> **The problem**
Reproduce the records below exactly, but only between the lines holding "O 0.336 0.892 0.012" and "The gap is 2.41", inclusive.
*** Excerpted data Section Begins ***
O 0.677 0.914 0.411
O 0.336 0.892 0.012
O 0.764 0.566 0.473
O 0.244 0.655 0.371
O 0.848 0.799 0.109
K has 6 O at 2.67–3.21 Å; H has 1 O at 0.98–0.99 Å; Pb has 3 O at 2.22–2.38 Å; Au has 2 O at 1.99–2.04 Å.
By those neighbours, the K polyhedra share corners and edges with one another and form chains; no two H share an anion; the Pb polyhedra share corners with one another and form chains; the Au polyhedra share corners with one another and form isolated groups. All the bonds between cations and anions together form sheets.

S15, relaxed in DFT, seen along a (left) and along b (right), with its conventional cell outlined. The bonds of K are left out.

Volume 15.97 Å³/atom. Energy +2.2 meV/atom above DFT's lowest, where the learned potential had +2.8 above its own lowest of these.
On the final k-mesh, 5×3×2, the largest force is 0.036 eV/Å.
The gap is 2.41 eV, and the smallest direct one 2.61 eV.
*** Excerpted data Section Ends ***
*** Excerpted data Section Begins ***
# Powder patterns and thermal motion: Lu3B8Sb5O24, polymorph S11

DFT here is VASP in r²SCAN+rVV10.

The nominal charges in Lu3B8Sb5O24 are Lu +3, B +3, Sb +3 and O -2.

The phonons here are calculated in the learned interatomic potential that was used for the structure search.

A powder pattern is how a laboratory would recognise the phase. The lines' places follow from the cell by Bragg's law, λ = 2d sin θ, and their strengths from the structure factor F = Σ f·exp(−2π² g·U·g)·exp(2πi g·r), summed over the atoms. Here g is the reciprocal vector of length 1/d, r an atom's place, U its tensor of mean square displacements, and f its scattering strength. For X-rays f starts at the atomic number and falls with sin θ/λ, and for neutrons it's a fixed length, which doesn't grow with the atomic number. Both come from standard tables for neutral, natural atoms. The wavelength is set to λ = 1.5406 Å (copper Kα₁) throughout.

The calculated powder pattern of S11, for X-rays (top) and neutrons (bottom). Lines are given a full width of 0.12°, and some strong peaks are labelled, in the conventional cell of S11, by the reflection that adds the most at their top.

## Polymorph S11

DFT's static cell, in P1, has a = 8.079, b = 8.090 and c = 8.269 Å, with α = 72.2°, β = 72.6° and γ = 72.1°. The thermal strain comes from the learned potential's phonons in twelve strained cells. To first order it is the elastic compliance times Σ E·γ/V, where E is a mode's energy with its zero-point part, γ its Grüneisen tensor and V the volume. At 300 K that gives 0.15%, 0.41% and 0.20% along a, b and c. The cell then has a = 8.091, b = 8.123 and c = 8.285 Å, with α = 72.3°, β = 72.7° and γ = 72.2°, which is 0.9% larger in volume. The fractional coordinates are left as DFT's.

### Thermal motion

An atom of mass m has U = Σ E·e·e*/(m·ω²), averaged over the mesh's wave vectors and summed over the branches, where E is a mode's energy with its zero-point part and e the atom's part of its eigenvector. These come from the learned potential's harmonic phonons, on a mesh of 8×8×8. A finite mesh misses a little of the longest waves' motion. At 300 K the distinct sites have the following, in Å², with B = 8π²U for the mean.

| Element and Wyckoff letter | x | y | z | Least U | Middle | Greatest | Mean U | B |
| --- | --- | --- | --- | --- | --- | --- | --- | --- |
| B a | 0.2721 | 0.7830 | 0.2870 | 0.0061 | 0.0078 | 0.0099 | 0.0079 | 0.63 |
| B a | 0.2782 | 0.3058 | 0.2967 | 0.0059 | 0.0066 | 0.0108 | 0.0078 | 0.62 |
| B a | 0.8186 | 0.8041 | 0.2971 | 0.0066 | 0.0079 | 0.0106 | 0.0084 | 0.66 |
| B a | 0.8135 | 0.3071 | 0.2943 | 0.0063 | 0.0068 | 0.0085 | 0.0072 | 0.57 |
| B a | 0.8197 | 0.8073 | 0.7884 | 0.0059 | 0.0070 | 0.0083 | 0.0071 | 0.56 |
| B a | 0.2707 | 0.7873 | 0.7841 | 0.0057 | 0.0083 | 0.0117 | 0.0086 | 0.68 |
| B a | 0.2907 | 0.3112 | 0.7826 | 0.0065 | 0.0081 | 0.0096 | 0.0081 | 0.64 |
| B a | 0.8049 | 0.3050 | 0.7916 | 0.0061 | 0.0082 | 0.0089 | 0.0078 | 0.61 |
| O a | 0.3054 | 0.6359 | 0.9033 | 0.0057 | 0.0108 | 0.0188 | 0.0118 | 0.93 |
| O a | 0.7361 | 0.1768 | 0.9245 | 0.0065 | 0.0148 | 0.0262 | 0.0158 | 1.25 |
*** Excerpted data Section Ends ***
> **Worked solution**
O 0.336 0.892 0.012
O 0.764 0.566 0.473
O 0.244 0.655 0.371
O 0.848 0.799 0.109
K has 6 O at 2.67–3.21 Å; H has 1 O at 0.98–0.99 Å; Pb has 3 O at 2.22–2.38 Å; Au has 2 O at 1.99–2.04 Å.
By those neighbours, the K polyhedra share corners and edges with one another and form chains; no two H share an anion; the Pb polyhedra share corners with one another and form chains; the Au polyhedra share corners with one another and form isolated groups. All the bonds between cations and anions together form sheets.

S15, relaxed in DFT, seen along a (left) and along b (right), with its conventional cell outlined. The bonds of K are left out.

Volume 15.97 Å³/atom. Energy +2.2 meV/atom above DFT's lowest, where the learned potential had +2.8 above its own lowest of these.
On the final k-mesh, 5×3×2, the largest force is 0.036 eV/Å.
The gap is 2.41 eV, and the smallest direct one 2.61 eV.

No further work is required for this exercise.